In the listing below, the answer starts at the line that has "(ρ) [g/cm3] |" and stops after the line that has "glass | 3.95 |"; please repeat that part exactly and nothing more.

> **Extracted material**
════════

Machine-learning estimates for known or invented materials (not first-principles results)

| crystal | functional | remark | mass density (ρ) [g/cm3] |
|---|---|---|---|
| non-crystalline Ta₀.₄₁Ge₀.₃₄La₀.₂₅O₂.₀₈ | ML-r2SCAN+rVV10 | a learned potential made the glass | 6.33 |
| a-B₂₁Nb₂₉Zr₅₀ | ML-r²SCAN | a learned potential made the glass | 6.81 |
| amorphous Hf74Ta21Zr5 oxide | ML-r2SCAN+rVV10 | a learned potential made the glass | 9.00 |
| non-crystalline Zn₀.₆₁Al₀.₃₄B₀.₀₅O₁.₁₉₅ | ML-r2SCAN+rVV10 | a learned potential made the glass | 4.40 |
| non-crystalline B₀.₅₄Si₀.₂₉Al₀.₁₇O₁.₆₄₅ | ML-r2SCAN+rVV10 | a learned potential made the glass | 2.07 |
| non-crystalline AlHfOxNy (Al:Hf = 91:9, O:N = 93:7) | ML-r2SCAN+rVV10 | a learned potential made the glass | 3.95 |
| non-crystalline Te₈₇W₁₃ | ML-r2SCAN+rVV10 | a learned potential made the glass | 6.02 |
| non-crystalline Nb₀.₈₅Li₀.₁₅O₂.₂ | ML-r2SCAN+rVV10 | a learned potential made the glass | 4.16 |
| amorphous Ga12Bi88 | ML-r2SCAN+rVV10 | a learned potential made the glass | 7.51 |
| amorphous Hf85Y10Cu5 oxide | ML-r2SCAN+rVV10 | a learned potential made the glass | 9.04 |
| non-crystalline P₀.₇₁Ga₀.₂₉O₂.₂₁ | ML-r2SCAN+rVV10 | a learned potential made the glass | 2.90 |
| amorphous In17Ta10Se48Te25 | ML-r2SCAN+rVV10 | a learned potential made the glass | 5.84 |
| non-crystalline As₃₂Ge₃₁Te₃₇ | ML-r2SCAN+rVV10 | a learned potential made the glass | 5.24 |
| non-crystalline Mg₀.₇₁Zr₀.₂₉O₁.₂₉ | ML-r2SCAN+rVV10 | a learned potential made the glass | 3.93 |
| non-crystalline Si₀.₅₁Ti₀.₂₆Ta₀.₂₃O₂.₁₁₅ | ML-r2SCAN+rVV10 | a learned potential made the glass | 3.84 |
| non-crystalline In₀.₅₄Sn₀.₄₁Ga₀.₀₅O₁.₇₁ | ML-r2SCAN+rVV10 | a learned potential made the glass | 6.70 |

════════

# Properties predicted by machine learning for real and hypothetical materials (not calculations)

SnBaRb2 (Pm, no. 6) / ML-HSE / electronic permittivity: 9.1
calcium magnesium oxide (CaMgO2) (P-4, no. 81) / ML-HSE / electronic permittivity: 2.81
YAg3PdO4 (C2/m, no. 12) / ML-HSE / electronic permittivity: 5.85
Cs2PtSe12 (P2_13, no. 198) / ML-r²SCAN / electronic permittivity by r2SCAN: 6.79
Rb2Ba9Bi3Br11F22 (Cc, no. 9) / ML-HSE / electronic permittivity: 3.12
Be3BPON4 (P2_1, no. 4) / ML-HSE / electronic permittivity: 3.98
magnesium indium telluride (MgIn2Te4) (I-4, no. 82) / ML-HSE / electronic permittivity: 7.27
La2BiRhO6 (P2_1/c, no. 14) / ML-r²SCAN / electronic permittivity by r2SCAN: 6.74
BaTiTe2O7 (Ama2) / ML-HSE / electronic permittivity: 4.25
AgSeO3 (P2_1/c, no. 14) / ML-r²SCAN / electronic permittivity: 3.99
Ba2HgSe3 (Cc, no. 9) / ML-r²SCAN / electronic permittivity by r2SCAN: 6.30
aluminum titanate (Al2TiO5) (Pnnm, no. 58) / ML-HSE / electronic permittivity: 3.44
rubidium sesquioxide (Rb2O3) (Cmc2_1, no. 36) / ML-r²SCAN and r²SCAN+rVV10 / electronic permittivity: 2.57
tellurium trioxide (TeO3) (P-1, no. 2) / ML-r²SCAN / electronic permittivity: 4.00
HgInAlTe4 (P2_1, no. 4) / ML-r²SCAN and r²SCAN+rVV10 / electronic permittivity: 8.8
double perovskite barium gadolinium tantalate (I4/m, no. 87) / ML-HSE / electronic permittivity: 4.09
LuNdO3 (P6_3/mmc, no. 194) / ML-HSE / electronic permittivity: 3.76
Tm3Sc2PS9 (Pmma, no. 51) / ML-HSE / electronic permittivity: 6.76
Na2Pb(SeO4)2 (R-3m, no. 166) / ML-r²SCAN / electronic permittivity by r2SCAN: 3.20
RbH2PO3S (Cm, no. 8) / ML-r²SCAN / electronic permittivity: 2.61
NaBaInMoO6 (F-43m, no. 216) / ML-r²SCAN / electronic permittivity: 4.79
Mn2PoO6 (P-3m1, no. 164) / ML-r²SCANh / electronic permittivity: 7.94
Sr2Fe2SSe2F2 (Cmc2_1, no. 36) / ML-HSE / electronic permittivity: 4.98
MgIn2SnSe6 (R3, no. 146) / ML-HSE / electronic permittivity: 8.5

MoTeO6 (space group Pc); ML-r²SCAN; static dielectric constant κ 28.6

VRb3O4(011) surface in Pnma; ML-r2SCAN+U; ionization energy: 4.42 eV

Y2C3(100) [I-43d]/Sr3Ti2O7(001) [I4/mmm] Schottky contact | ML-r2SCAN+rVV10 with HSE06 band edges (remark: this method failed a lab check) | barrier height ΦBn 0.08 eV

════════

> **Solution**
| crystal | functional | remark | mass density (ρ) [g/cm3] |
|---|---|---|---|
| non-crystalline Ta₀.₄₁Ge₀.₃₄La₀.₂₅O₂.₀₈ | ML-r2SCAN+rVV10 | a learned potential made the glass | 6.33 |
| a-B₂₁Nb₂₉Zr₅₀ | ML-r²SCAN | a learned potential made the glass | 6.81 |
| amorphous Hf74Ta21Zr5 oxide | ML-r2SCAN+rVV10 | a learned potential made the glass | 9.00 |
| non-crystalline Zn₀.₆₁Al₀.₃₄B₀.₀₅O₁.₁₉₅ | ML-r2SCAN+rVV10 | a learned potential made the glass | 4.40 |
| non-crystalline B₀.₅₄Si₀.₂₉Al₀.₁₇O₁.₆₄₅ | ML-r2SCAN+rVV10 | a learned potential made the glass | 2.07 |
| non-crystalline AlHfOxNy (Al:Hf = 91:9, O:N = 93:7) | ML-r2SCAN+rVV10 | a learned potential made the glass | 3.95 |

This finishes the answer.